■ **Try it**
Give the data back exactly as it stands.

Records contained in a dataset:
* * * *
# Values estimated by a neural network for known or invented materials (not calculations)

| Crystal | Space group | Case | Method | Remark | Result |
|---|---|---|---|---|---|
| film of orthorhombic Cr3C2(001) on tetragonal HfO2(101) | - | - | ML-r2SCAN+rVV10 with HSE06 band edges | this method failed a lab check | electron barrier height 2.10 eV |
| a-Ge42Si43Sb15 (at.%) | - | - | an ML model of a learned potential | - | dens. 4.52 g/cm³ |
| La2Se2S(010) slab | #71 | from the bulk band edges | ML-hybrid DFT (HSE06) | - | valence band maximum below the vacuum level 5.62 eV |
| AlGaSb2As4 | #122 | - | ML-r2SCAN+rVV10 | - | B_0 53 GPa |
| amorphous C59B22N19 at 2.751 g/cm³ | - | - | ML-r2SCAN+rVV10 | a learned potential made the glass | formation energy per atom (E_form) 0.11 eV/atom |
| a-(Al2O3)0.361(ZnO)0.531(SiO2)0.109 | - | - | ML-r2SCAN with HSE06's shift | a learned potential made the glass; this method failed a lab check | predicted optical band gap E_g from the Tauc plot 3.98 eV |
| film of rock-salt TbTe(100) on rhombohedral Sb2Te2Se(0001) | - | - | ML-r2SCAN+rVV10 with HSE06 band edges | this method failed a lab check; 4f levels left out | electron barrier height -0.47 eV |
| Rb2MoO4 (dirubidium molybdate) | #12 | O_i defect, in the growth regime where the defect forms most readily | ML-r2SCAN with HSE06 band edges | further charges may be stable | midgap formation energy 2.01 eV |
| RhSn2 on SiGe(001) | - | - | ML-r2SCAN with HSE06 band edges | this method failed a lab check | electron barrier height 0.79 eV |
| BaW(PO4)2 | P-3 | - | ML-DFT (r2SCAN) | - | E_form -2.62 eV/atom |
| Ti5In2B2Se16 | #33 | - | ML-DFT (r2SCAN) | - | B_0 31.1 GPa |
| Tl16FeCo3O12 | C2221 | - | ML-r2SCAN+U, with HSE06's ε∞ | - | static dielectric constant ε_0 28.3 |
* * * *
■ **Result of the task**
# Values estimated by a neural network for known or invented materials (not calculations)

| Crystal | Space group | Case | Method | Remark | Result |
|---|---|---|---|---|---|
| film of orthorhombic Cr3C2(001) on tetragonal HfO2(101) | - | - | ML-r2SCAN+rVV10 with HSE06 band edges | this method failed a lab check | electron barrier height 2.10 eV |
| a-Ge42Si43Sb15 (at.%) | - | - | an ML model of a learned potential | - | dens. 4.52 g/cm³ |
| La2Se2S(010) slab | #71 | from the bulk band edges | ML-hybrid DFT (HSE06) | - | valence band maximum below the vacuum level 5.62 eV |
| AlGaSb2As4 | #122 | - | ML-r2SCAN+rVV10 | - | B_0 53 GPa |
| amorphous C59B22N19 at 2.751 g/cm³ | - | - | ML-r2SCAN+rVV10 | a learned potential made the glass | formation energy per atom (E_form) 0.11 eV/atom |
| a-(Al2O3)0.361(ZnO)0.531(SiO2)0.109 | - | - | ML-r2SCAN with HSE06's shift | a learned potential made the glass; this method failed a lab check | predicted optical band gap E_g from the Tauc plot 3.98 eV |
| film of rock-salt TbTe(100) on rhombohedral Sb2Te2Se(0001) | - | - | ML-r2SCAN+rVV10 with HSE06 band edges | this method failed a lab check; 4f levels left out | electron barrier height -0.47 eV |
| Rb2MoO4 (dirubidium molybdate) | #12 | O_i defect, in the growth regime where the defect forms most readily | ML-r2SCAN with HSE06 band edges | further charges may be stable | midgap formation energy 2.01 eV |
| RhSn2 on SiGe(001) | - | - | ML-r2SCAN with HSE06 band edges | this method failed a lab check | electron barrier height 0.79 eV |
| BaW(PO4)2 | P-3 | - | ML-DFT (r2SCAN) | - | E_form -2.62 eV/atom |
| Ti5In2B2Se16 | #33 | - | ML-DFT (r2SCAN) | - | B_0 31.1 GPa |
| Tl16FeCo3O12 | C2221 | - | ML-r2SCAN+U, with HSE06's ε∞ | - | static dielectric constant ε_0 28.3 |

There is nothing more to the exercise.